What you are asked to do: From the data below, restate every line word for word.

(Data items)
Estimates, from a fitted model

# ML-estimated energy gap [eV]; ML-estimated room-temperature thermal conductivity [W/(m K)]; ML-estimated static dielectric constant; ML-estimated modulus of compression [GPa]
lead tin selenide (Pb₀.₃Sn₀.₇Se): 0.28, 1.0, 194, 49
Hf3Ag4Se14: 1.08, 0.75, 18.1, 45
ScAgAs₂Se₆: 1.14, 0.9, 19.5, 33
strontium manganese beryllium oxide (SrMn₂Be₃O₆): 3.41, 3.2, 10.6, 120
Na₂ZnSn₀.₄₈Ti₀.₅₂Se₄: 1.45, 0.61, 15.2, 31
scandium iron nickel oxide (Sc₄FeNiO₈): 2.68, 4.5, 14.5, 180
Ca2GeS4: 2.96, 2.4, 8.7, 44
Na0.99Ag0.01H4C3N3O4: 4.19, 2.1, 4.73, 22
CsYbHg₀.₉₇Mg₀.₀₃S₃: 2.46, 0.9, 12.6, 32
SeN₁₂: 4.34, 1.6, 4.07, 7.3
sodium gold fluoride (NaAu₂F₁₂) [P1̄]: 2.78, 1.4, 4.44, 16
Cs2VAgSe4: 1.41, 0.56, 8.3, 17
Mg₃Sb₀.₅₄Y₀.₉₆Bi₀.₄₉Te₀.₀₁: 0.37, 3.8, 20.8, 49
PbFeClO₂: 2.04, 2.4, 22.9, 60
indium gallium antimonide (In₀.₀₁Ga₀.₉₉Sb): 0.68, 20, 15.7, 56
Cs2SnO3: 3.78, 1.3, 9.6, 45
In₈Cd₁₂Ge₁₇O₅₈: 3.57, 4.2, 10.0, 140
samarium manganese oxide (Sm₂MnO₄): 3.15, 2.7, 17.3, 140
ScAg₃Se₃: 0.86, 0.39, 18.1, 58
Pb₀.₆Cd₀.₄C₂S₂N₂: 3.24, 1.3, 12.1, 16
Sc₀.₉₈Eu₀.₀₂PO₄: 7.03, 10, 10.1, 170
sodium cadmium antimonide (NaCdSb): 0.50, 1.1, 23.0, 31
lanthanum cerium lutetium selenide (La₂.₉Ce₀.₁LuSe₆): 1.24, 0.9, 21.6, 69
BiCdSe₂Cl: 1.53, 0.62, 36.3, 39
indium tungsten oxide (In₂WO₆): 3.44, 10, 24.5, 180
Ag₂TeO₄: 2.08, 1.5, 10.1, 80
KSiNO₅: 4.42, 2.1, 6.1, 43
PFeSb: 0.18, 9, 34.8, 120
cesium cadmium fluoride (Cs₃Cd₂F₇): 6.36, 1.4, 10.0, 43
CaTi2O5: 3.33, 3.8, 36.2, 130
potassium sodium tin antimonide (K₀.₁₃Na₀.₈₇SnSb): 0.47, 1.2, 20.7, 25
S₀.₇₅Cr₀.₂₅C₆O₆: 3.10, 3.9, 3.40, 14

Answer box:
Estimates, from a fitted model

# ML-estimated energy gap [eV]; ML-estimated room-temperature thermal conductivity [W/(m K)]; ML-estimated static dielectric constant; ML-estimated modulus of compression [GPa]
lead tin selenide (Pb₀.₃Sn₀.₇Se): 0.28, 1.0, 194, 49
Hf3Ag4Se14: 1.08, 0.75, 18.1, 45
ScAgAs₂Se₆: 1.14, 0.9, 19.5, 33
strontium manganese beryllium oxide (SrMn₂Be₃O₆): 3.41, 3.2, 10.6, 120
Na₂ZnSn₀.₄₈Ti₀.₅₂Se₄: 1.45, 0.61, 15.2, 31
scandium iron nickel oxide (Sc₄FeNiO₈): 2.68, 4.5, 14.5, 180
Ca2GeS4: 2.96, 2.4, 8.7, 44
Na0.99Ag0.01H4C3N3O4: 4.19, 2.1, 4.73, 22
CsYbHg₀.₉₇Mg₀.₀₃S₃: 2.46, 0.9, 12.6, 32
SeN₁₂: 4.34, 1.6, 4.07, 7.3
sodium gold fluoride (NaAu₂F₁₂) [P1̄]: 2.78, 1.4, 4.44, 16
Cs2VAgSe4: 1.41, 0.56, 8.3, 17
Mg₃Sb₀.₅₄Y₀.₉₆Bi₀.₄₉Te₀.₀₁: 0.37, 3.8, 20.8, 49
PbFeClO₂: 2.04, 2.4, 22.9, 60
indium gallium antimonide (In₀.₀₁Ga₀.₉₉Sb): 0.68, 20, 15.7, 56
Cs2SnO3: 3.78, 1.3, 9.6, 45
In₈Cd₁₂Ge₁₇O₅₈: 3.57, 4.2, 10.0, 140
samarium manganese oxide (Sm₂MnO₄): 3.15, 2.7, 17.3, 140
ScAg₃Se₃: 0.86, 0.39, 18.1, 58
Pb₀.₆Cd₀.₄C₂S₂N₂: 3.24, 1.3, 12.1, 16
Sc₀.₉₈Eu₀.₀₂PO₄: 7.03, 10, 10.1, 170
sodium cadmium antimonide (NaCdSb): 0.50, 1.1, 23.0, 31
lanthanum cerium lutetium selenide (La₂.₉Ce₀.₁LuSe₆): 1.24, 0.9, 21.6, 69
BiCdSe₂Cl: 1.53, 0.62, 36.3, 39
indium tungsten oxide (In₂WO₆): 3.44, 10, 24.5, 180
Ag₂TeO₄: 2.08, 1.5, 10.1, 80
KSiNO₅: 4.42, 2.1, 6.1, 43
PFeSb: 0.18, 9, 34.8, 120
cesium cadmium fluoride (Cs₃Cd₂F₇): 6.36, 1.4, 10.0, 43
CaTi2O5: 3.33, 3.8, 36.2, 130
potassium sodium tin antimonide (K₀.₁₃Na₀.₈₇SnSb): 0.47, 1.2, 20.7, 25
S₀.₇₅Cr₀.₂₅C₆O₆: 3.10, 3.9, 3.40, 14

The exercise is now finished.